PROBLEM REQUIREMENTS:
After finding the line containing "charge +6) 3.74 eV |" below, please output that line and each following one through the line containing "-1) 3.35 eV |", exactly as written.

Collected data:
◇ ◇ ◇ ◇ ◇ ◇ ◇

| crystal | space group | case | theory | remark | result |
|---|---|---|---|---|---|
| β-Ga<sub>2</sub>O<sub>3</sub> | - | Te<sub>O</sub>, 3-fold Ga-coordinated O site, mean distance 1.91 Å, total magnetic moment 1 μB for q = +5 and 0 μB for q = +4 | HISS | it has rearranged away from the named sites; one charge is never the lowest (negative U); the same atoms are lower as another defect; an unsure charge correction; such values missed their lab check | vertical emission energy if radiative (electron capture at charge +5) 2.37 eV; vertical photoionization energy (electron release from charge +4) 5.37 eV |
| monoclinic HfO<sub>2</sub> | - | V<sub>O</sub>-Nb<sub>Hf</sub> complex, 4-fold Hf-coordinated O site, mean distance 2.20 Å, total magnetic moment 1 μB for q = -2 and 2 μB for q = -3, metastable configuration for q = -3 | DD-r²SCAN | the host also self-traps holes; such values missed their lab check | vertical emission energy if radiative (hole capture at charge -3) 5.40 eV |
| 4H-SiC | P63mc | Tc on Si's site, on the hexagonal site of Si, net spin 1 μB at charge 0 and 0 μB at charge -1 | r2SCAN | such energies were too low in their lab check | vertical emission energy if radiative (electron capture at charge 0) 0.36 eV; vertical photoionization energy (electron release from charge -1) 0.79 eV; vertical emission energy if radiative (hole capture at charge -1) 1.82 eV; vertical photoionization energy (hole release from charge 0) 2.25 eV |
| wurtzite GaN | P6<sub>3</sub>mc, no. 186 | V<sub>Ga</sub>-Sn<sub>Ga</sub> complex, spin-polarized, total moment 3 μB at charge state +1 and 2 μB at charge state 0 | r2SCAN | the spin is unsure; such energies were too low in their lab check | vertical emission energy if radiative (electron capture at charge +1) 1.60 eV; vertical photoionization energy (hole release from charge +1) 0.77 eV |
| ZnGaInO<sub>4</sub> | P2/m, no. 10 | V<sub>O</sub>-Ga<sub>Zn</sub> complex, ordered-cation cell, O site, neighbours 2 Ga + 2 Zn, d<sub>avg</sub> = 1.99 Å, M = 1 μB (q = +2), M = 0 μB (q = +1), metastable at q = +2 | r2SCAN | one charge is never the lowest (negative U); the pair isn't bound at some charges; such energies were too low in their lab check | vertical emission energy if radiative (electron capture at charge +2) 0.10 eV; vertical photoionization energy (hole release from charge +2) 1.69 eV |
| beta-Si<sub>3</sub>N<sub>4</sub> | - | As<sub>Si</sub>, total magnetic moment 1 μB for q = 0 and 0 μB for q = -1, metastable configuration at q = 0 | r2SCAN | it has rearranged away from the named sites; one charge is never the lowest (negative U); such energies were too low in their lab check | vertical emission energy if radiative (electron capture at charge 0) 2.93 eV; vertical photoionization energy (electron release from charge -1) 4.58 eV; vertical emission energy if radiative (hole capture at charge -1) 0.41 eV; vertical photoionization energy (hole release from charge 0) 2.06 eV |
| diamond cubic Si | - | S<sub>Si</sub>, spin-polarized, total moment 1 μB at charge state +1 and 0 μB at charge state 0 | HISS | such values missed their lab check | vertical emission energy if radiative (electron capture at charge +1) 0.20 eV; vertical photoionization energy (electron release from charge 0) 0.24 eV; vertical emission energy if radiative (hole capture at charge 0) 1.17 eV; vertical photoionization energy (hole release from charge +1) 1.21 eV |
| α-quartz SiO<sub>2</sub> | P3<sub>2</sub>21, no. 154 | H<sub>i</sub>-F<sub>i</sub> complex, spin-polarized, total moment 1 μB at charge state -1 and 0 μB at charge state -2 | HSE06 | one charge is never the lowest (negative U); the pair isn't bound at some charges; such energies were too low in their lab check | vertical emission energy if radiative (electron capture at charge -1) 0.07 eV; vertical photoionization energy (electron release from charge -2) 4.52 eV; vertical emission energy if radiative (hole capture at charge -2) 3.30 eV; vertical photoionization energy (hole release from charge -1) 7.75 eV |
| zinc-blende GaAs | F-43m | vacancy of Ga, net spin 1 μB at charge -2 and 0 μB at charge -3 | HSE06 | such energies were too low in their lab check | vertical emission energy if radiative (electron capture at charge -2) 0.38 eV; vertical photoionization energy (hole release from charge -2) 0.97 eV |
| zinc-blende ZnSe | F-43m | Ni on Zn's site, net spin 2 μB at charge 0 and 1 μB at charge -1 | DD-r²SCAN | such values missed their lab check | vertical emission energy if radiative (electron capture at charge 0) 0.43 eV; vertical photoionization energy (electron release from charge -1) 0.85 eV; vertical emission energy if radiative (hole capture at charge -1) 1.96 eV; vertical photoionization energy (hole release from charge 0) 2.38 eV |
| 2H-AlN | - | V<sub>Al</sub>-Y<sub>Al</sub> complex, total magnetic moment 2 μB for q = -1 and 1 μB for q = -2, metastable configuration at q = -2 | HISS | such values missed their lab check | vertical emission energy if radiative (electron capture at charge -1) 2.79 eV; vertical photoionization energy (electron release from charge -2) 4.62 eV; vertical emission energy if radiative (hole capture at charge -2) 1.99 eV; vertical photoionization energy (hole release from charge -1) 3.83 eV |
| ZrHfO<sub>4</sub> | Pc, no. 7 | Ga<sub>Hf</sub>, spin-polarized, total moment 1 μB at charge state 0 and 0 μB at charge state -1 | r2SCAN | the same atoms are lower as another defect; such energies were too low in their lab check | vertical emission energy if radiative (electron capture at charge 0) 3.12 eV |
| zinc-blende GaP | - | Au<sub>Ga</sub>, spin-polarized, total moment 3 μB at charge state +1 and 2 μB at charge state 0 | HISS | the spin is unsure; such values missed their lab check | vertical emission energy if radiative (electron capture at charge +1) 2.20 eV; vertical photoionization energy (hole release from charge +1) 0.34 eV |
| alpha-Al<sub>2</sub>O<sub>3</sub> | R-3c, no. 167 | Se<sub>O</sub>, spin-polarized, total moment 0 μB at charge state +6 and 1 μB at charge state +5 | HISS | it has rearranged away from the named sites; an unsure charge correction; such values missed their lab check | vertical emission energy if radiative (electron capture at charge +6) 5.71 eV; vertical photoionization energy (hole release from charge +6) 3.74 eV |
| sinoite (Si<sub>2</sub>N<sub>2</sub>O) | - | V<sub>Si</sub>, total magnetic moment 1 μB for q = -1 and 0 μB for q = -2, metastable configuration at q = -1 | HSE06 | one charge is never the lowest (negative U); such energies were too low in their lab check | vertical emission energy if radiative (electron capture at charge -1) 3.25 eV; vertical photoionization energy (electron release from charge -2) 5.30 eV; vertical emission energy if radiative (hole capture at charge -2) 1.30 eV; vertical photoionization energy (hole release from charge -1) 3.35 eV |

◇ ◇ ◇ ◇ ◇ ◇ ◇

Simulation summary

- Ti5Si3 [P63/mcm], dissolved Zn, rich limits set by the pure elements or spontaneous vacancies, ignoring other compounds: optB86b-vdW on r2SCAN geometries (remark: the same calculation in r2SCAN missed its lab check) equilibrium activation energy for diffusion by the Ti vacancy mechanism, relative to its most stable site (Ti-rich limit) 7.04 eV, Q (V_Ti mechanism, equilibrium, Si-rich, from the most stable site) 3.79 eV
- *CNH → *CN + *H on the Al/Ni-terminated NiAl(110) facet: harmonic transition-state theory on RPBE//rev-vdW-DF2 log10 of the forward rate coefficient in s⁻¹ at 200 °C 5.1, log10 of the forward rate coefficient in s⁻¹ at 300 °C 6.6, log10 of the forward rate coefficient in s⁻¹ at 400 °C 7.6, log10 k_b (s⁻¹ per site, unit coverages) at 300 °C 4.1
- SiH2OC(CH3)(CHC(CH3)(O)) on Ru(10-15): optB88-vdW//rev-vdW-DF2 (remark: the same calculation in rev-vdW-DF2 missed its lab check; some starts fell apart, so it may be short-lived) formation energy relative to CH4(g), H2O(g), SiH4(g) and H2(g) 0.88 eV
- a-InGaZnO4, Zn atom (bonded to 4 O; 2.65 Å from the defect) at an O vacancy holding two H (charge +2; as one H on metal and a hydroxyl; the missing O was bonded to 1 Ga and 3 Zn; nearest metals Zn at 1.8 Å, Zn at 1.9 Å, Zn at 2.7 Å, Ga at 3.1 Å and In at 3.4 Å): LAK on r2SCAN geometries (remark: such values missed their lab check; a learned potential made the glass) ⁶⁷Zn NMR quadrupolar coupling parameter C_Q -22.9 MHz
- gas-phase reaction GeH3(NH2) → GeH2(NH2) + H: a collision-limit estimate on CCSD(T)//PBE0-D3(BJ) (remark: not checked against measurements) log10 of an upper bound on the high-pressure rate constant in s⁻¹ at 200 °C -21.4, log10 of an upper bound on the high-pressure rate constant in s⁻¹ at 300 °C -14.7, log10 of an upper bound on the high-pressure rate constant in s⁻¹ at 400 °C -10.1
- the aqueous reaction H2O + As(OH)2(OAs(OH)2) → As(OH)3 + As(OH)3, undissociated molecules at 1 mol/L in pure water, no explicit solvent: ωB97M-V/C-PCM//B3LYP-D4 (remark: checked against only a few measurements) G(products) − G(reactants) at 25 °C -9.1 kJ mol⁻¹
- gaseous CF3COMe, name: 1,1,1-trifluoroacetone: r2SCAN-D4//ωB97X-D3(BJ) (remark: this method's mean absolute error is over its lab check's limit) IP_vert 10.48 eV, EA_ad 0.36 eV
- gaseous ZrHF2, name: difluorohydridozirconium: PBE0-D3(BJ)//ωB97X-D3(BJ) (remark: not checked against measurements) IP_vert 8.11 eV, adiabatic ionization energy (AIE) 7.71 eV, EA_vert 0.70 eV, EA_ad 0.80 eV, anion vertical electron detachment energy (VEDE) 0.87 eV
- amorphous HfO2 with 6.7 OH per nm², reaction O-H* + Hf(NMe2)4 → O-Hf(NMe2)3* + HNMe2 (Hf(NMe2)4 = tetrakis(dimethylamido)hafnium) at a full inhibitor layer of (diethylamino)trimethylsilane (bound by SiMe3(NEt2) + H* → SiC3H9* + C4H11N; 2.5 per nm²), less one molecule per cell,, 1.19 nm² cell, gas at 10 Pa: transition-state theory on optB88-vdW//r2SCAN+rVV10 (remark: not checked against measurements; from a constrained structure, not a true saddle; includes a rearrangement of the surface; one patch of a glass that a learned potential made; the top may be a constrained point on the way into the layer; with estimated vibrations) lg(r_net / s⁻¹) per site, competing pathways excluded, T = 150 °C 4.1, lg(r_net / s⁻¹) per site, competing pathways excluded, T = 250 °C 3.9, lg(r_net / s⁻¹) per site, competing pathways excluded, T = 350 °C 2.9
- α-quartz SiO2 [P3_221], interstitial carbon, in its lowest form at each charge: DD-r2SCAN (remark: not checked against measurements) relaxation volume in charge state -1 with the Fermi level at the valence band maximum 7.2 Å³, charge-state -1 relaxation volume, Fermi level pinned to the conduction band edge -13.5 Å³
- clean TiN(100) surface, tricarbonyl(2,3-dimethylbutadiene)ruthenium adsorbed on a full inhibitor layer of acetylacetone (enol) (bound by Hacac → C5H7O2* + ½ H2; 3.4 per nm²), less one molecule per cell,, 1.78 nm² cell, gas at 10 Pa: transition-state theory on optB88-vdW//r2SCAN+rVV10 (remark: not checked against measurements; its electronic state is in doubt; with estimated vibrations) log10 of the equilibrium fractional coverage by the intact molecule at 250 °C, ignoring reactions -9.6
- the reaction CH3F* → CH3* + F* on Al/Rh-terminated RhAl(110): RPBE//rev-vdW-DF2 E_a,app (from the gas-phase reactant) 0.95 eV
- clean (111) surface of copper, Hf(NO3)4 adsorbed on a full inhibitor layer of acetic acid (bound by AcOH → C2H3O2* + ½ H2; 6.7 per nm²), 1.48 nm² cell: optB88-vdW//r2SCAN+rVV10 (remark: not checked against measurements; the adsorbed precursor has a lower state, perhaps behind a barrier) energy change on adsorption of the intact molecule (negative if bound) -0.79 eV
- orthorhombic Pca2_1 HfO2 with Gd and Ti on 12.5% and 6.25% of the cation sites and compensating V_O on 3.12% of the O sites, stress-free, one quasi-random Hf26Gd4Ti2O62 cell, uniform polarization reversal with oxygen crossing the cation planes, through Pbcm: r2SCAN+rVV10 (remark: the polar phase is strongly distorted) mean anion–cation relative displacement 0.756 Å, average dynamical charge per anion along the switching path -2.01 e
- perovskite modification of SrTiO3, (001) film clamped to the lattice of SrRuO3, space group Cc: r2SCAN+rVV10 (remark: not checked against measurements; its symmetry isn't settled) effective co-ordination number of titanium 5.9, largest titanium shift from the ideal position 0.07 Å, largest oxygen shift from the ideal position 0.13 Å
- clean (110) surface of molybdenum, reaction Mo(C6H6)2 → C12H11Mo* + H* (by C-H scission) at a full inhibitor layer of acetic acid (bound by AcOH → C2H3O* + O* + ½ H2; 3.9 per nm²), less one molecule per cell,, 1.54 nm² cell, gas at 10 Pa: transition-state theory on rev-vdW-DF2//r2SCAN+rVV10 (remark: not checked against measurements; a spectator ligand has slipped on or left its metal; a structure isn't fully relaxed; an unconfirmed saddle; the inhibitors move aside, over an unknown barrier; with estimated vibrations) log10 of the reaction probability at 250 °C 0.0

◇ ◇ ◇ ◇ ◇ ◇ ◇

YOUR RESPONSE:
| alpha-Al<sub>2</sub>O<sub>3</sub> | R-3c, no. 167 | Se<sub>O</sub>, spin-polarized, total moment 0 μB at charge state +6 and 1 μB at charge state +5 | HISS | it has rearranged away from the named sites; an unsure charge correction; such values missed their lab check | vertical emission energy if radiative (electron capture at charge +6) 5.71 eV; vertical photoionization energy (hole release from charge +6) 3.74 eV |
| sinoite (Si<sub>2</sub>N<sub>2</sub>O) | - | V<sub>Si</sub>, total magnetic moment 1 μB for q = -1 and 0 μB for q = -2, metastable configuration at q = -1 | HSE06 | one charge is never the lowest (negative U); such energies were too low in their lab check | vertical emission energy if radiative (electron capture at charge -1) 3.25 eV; vertical photoionization energy (electron release from charge -2) 5.30 eV; vertical emission energy if radiative (hole capture at charge -2) 1.30 eV; vertical photoionization energy (hole release from charge -1) 3.35 eV |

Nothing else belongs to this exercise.